Your objective
All of the data must be returned word for word.

Task material
Calculated properties

With DFT-r2SCAN, we obtain for orthorhombic Ga4Ca3 (space group Immm) a volume of 24.7 Å³/atom.

Calculations on tetragonal AlZn2CuSe4 (space group I-4) (temperature: 300) with Boltzmann equation in the hybrid HSE06 yield a κl,avg (HSE06, T = 300 K) of 7.77 W/mK, a lattice contribution to the thermal conductivity at 300 K, minimized over direction (Boltzmann equation, HSE06 hybrid functional) of 7.52 W/mK, a ratio of maximum to minimum directional lattice thermal conductivity at 300 K from the Boltzmann transport equation with HSE06 of 1.05, a mean relative phonon linewidth at 300 K (HSE06) of 1.3 % and an off-diagonal fraction κOD/κL at 300 K from phonon Boltzmann transport at the HSE06 level of 1.48 %.

With DFT-r2SCAN, we obtain for rhombohedral Au2Pt3 (space group R-3m) (remark: the magnetic order is undecided) a largest site-resolved magnetic moment of 0.42 μB, a magnetic polarization J of 0.13 T, a magnitude of the spin polarisation P at the Fermi energy of 8 % and an E(lowest non-FM order) − E(FM) of 0.0 meV per magnetic atom.

With HSE06, on the structure from r²SCAN, we obtain for orthorhombic BiCd2O6As (space group Cmc21) a high-frequency dielectric constant (HSE06) of 3.90.

Calculations on Sc3AlN2 (space group P63/mmc) with r²SCAN with the coupling to phonons yield a Sommerfeld constant from r2SCAN with any spin-orbit coupling correction included of 7.48 mJ/(mol K²).

With DFT-r2SCAN, we obtain for orthorhombic MgCa3Te4 (space group Cmmm) a r2SCAN Boltzmann-transport lattice thermal conductivity κl along the best-conducting direction at 300 K of 3.96 W/mK.

Calculations on Tm3AsS2 (space group Immm) with DFT-r2SCAN (remark: 4f levels left out) yield a calculated band gap of 0.00 eV.

Calculations on BaGaBi2 (space group I4/mmm) with DFT-r2SCAN yield an E_f of -0.55 eV/atom.

Calculations on the (121) facet of tetragonal Sn2BeMgP4 (space group I-4) with r²SCAN+rVV10 yield a γ_surf of 1.00 J m⁻².

With DFT-HSE06, we obtain for MgHg2S3 (space group Imm2) a calculated minimum direct energy gap of 1.54 eV.

Calculations on triclinic Cu3Li2 (space group P-1) with DFT-PBEsol yield a mass per unit volume of 5.23 g cm⁻³, an energy relative to competing phases of 11 meV atom⁻¹ and a Fermi-level density of states of 0.32 per eV per atom.

Calculations on Mg2HgS3 (space group Cmc21) (temperature: 600, bands: hse06, carriers: electrons, doping: 19) with r²SCAN's bands fitted to HSE06's (with spin-orbit coupling) yield an electronic band gap used (HSE06 hybrid functional, spin-orbit effects included) of 3.00 eV.

Calculations on trigonal InPt2Se3 (space group P-3m1) with DFT-r2SCAN yield a mass per unit volume of 9.47 g cm⁻³, an energy relative to competing phases of 13 meV atom⁻¹, an energy of cohesion of 4.07 eV/atom and a Fermi-level density of states of 0.23 per eV per atom.

Calculations on SiSe2 (space group P42/nmc) with full matrix elements in PBEsol, on HSE06's bands yield a hole mobility calculated with full matrix elements of 19 cm² V⁻¹ s⁻¹.

With r²SCAN+U, we obtain for orthorhombic NiGd2BaO5 (space group Immm) a net magnetization of 0.00 μ_B/atom.

Calculations on rhombohedral Cr3ScMg2S8 (space group R-3m) with DFT-r2SCAN yield a net magnetization of 0.00 μ_B/atom.

Calculations on orthorhombic SnHo3Te2 (space group Immm) with optB86b-vdW (remark: 4f levels left out) yield a calculated band gap of 0.00 eV.

Calculations on rhombohedral ZnY2Te (space group R-3m) (spin-orbit: if heavy) with the Boltzmann equation for a metal (on r²SCAN's electron-phonon coupling, with PBEsol's spin-orbit correction) yield a ρph(300 K) from r2SCAN with any SOC correction of 49.63 μΩ-cm, a ρel-ph (T = 300 K, lowest-resistivity direction) of 43.31 μΩ-cm, a ρ_max/ρ_min over crystal directions of 1.62, an electronic mean free path ℓ at T = 300 K from r²SCAN, with any spin–orbit coupling correction included of 4.7 nm, an electron Drude lifetime τD at T = 300 K from r2SCAN, with spin–orbit correction if any of 8.8 fs and a ρ(300 K) for 8 nm × 8 nm wire (r2SCAN, SOC-corrected where applicable) of 60.8 μΩ-cm.

With r²SCANh, we obtain for tetragonal Zr2SrRaO6 (space group P4/mmm) a calculated minimum direct energy gap of 4.93 eV, a calculated band gap with SOC of 4.63 eV, a mass per unit volume of 6.70 g cm⁻³ and an energy relative to competing phases of 24 meV atom⁻¹.

With PBEsol, with the gap widened to HSE06's, we obtain for I-WCu2S4 an optical dielectric constant ε∞ with the gap opened to match HSE06 of 6.1 and a static relative permittivity εr with the bandgap opened to match HSE06 of 6.5.

Calculations on the (10-17) facet of layered CrLiO2 (space group R-3m) with r²SCAN+U yield a γ_surf of 1.31 J m⁻².

Calculations on Sc5Rh2In4 (space group Pbam) with DFT-r2SCAN yield a mean imaginary relative permittivity ε″ due to interband transitions in the 800–2500 nm range of 35.4, an average C_abs/V of a small sphere in water (λ = 700–1350 nm) of 6.3 μm² per μm³ and an average C_abs/V of a small sphere in water (λ = 400–700 nm) of 15.6 μm² per μm³.

Calculations on triclinic SnK2Se3 (space group P-1) with r²SCAN+rVV10 yield an E_f of -1.04 eV/atom.

With DFT-r2SCAN, we obtain for monoclinic In3PTe3 (space group Cc) an E_f of -0.41 eV/atom.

Answer to the exercise
Calculated properties

With DFT-r2SCAN, we obtain for orthorhombic Ga4Ca3 (space group Immm) a volume of 24.7 Å³/atom.

Calculations on tetragonal AlZn2CuSe4 (space group I-4) (temperature: 300) with Boltzmann equation in the hybrid HSE06 yield a κl,avg (HSE06, T = 300 K) of 7.77 W/mK, a lattice contribution to the thermal conductivity at 300 K, minimized over direction (Boltzmann equation, HSE06 hybrid functional) of 7.52 W/mK, a ratio of maximum to minimum directional lattice thermal conductivity at 300 K from the Boltzmann transport equation with HSE06 of 1.05, a mean relative phonon linewidth at 300 K (HSE06) of 1.3 % and an off-diagonal fraction κOD/κL at 300 K from phonon Boltzmann transport at the HSE06 level of 1.48 %.

With DFT-r2SCAN, we obtain for rhombohedral Au2Pt3 (space group R-3m) (remark: the magnetic order is undecided) a largest site-resolved magnetic moment of 0.42 μB, a magnetic polarization J of 0.13 T, a magnitude of the spin polarisation P at the Fermi energy of 8 % and an E(lowest non-FM order) − E(FM) of 0.0 meV per magnetic atom.

With HSE06, on the structure from r²SCAN, we obtain for orthorhombic BiCd2O6As (space group Cmc21) a high-frequency dielectric constant (HSE06) of 3.90.

Calculations on Sc3AlN2 (space group P63/mmc) with r²SCAN with the coupling to phonons yield a Sommerfeld constant from r2SCAN with any spin-orbit coupling correction included of 7.48 mJ/(mol K²).

With DFT-r2SCAN, we obtain for orthorhombic MgCa3Te4 (space group Cmmm) a r2SCAN Boltzmann-transport lattice thermal conductivity κl along the best-conducting direction at 300 K of 3.96 W/mK.

Calculations on Tm3AsS2 (space group Immm) with DFT-r2SCAN (remark: 4f levels left out) yield a calculated band gap of 0.00 eV.

Calculations on BaGaBi2 (space group I4/mmm) with DFT-r2SCAN yield an E_f of -0.55 eV/atom.

Calculations on the (121) facet of tetragonal Sn2BeMgP4 (space group I-4) with r²SCAN+rVV10 yield a γ_surf of 1.00 J m⁻².

With DFT-HSE06, we obtain for MgHg2S3 (space group Imm2) a calculated minimum direct energy gap of 1.54 eV.

Calculations on triclinic Cu3Li2 (space group P-1) with DFT-PBEsol yield a mass per unit volume of 5.23 g cm⁻³, an energy relative to competing phases of 11 meV atom⁻¹ and a Fermi-level density of states of 0.32 per eV per atom.

Calculations on Mg2HgS3 (space group Cmc21) (temperature: 600, bands: hse06, carriers: electrons, doping: 19) with r²SCAN's bands fitted to HSE06's (with spin-orbit coupling) yield an electronic band gap used (HSE06 hybrid functional, spin-orbit effects included) of 3.00 eV.

Calculations on trigonal InPt2Se3 (space group P-3m1) with DFT-r2SCAN yield a mass per unit volume of 9.47 g cm⁻³, an energy relative to competing phases of 13 meV atom⁻¹, an energy of cohesion of 4.07 eV/atom and a Fermi-level density of states of 0.23 per eV per atom.

Calculations on SiSe2 (space group P42/nmc) with full matrix elements in PBEsol, on HSE06's bands yield a hole mobility calculated with full matrix elements of 19 cm² V⁻¹ s⁻¹.

With r²SCAN+U, we obtain for orthorhombic NiGd2BaO5 (space group Immm) a net magnetization of 0.00 μ_B/atom.

Calculations on rhombohedral Cr3ScMg2S8 (space group R-3m) with DFT-r2SCAN yield a net magnetization of 0.00 μ_B/atom.

Calculations on orthorhombic SnHo3Te2 (space group Immm) with optB86b-vdW (remark: 4f levels left out) yield a calculated band gap of 0.00 eV.

Calculations on rhombohedral ZnY2Te (space group R-3m) (spin-orbit: if heavy) with the Boltzmann equation for a metal (on r²SCAN's electron-phonon coupling, with PBEsol's spin-orbit correction) yield a ρph(300 K) from r2SCAN with any SOC correction of 49.63 μΩ-cm, a ρel-ph (T = 300 K, lowest-resistivity direction) of 43.31 μΩ-cm, a ρ_max/ρ_min over crystal directions of 1.62, an electronic mean free path ℓ at T = 300 K from r²SCAN, with any spin–orbit coupling correction included of 4.7 nm, an electron Drude lifetime τD at T = 300 K from r2SCAN, with spin–orbit correction if any of 8.8 fs and a ρ(300 K) for 8 nm × 8 nm wire (r2SCAN, SOC-corrected where applicable) of 60.8 μΩ-cm.

With r²SCANh, we obtain for tetragonal Zr2SrRaO6 (space group P4/mmm) a calculated minimum direct energy gap of 4.93 eV, a calculated band gap with SOC of 4.63 eV, a mass per unit volume of 6.70 g cm⁻³ and an energy relative to competing phases of 24 meV atom⁻¹.

With PBEsol, with the gap widened to HSE06's, we obtain for I-WCu2S4 an optical dielectric constant ε∞ with the gap opened to match HSE06 of 6.1 and a static relative permittivity εr with the bandgap opened to match HSE06 of 6.5.

Calculations on the (10-17) facet of layered CrLiO2 (space group R-3m) with r²SCAN+U yield a γ_surf of 1.31 J m⁻².

Calculations on Sc5Rh2In4 (space group Pbam) with DFT-r2SCAN yield a mean imaginary relative permittivity ε″ due to interband transitions in the 800–2500 nm range of 35.4, an average C_abs/V of a small sphere in water (λ = 700–1350 nm) of 6.3 μm² per μm³ and an average C_abs/V of a small sphere in water (λ = 400–700 nm) of 15.6 μm² per μm³.

Calculations on triclinic SnK2Se3 (space group P-1) with r²SCAN+rVV10 yield an E_f of -1.04 eV/atom.

With DFT-r2SCAN, we obtain for monoclinic In3PTe3 (space group Cc) an E_f of -0.41 eV/atom.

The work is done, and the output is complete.